* **Problem to work on**:
Work out the count of lines in the entries below that include "shortest", and write only that count.

* **Data**:
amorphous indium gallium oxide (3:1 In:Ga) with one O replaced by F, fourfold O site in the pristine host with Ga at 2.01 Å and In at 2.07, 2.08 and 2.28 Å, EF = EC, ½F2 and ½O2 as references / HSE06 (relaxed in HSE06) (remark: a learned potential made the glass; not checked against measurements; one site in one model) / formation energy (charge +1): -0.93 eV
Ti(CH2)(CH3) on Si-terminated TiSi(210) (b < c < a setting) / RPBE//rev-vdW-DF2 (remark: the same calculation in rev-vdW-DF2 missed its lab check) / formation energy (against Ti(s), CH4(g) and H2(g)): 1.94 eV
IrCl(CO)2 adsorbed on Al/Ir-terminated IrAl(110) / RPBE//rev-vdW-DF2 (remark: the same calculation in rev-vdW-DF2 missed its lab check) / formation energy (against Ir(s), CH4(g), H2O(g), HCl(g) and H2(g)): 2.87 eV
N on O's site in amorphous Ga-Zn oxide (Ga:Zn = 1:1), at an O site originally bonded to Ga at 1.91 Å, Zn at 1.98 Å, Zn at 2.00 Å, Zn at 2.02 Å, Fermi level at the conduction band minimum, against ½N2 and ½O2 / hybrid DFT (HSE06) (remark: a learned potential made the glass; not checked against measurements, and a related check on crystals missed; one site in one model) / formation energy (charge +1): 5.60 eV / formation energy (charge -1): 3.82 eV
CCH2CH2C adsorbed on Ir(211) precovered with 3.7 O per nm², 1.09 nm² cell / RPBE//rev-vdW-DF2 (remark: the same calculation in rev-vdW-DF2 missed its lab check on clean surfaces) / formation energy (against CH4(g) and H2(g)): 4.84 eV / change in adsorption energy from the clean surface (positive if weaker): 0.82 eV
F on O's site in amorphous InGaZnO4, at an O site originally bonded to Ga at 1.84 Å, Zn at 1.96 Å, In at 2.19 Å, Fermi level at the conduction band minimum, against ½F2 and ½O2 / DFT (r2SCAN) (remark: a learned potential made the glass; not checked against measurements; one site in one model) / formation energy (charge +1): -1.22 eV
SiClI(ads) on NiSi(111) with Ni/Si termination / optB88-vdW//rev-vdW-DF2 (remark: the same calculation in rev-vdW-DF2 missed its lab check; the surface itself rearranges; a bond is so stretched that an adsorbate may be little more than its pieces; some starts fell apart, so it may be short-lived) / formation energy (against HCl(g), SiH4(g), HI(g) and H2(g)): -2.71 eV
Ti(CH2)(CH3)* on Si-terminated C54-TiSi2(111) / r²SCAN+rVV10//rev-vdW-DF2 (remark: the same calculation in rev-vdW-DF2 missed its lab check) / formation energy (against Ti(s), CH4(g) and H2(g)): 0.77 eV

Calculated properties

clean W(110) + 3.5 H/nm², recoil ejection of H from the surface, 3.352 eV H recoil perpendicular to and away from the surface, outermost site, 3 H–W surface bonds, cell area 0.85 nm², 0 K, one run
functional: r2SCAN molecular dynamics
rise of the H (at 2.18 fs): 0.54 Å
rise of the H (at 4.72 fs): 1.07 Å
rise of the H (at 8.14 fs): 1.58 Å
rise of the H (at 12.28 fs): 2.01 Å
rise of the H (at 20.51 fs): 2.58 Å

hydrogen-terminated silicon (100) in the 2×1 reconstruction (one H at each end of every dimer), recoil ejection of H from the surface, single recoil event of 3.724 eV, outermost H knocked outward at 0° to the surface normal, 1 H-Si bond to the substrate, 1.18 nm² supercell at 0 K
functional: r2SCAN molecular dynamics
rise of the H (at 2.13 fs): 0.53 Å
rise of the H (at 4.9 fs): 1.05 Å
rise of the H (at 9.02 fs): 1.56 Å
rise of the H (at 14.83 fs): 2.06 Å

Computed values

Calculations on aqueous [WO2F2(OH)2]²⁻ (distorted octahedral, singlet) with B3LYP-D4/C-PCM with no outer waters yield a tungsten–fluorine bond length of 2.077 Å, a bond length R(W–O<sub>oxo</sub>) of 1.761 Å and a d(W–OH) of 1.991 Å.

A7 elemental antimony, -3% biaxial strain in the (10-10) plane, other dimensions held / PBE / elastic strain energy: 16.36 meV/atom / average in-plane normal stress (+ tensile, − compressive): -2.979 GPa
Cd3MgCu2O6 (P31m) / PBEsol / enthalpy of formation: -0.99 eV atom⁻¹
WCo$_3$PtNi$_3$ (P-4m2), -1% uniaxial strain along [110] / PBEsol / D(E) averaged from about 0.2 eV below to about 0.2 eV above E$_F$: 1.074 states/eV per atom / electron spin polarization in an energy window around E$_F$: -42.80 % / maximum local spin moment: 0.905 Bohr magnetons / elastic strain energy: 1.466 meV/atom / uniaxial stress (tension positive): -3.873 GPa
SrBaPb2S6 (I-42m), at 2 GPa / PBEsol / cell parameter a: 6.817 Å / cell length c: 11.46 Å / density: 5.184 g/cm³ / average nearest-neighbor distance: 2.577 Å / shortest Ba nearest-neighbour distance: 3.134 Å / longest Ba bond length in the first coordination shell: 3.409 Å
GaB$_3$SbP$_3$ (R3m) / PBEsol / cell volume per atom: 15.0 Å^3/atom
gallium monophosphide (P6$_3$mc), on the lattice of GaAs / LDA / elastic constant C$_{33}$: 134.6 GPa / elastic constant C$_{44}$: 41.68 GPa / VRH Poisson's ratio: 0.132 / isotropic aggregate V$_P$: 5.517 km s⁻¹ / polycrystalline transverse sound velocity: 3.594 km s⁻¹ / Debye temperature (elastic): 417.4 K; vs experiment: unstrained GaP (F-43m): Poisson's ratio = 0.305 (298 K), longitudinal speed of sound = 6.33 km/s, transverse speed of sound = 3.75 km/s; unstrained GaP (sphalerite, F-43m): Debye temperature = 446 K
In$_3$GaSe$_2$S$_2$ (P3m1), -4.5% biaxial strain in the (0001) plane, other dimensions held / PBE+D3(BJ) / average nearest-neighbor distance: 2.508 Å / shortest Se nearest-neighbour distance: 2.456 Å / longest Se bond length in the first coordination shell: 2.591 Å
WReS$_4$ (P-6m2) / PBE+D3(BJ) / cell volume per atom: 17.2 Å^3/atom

* **Answer to this problem**:
2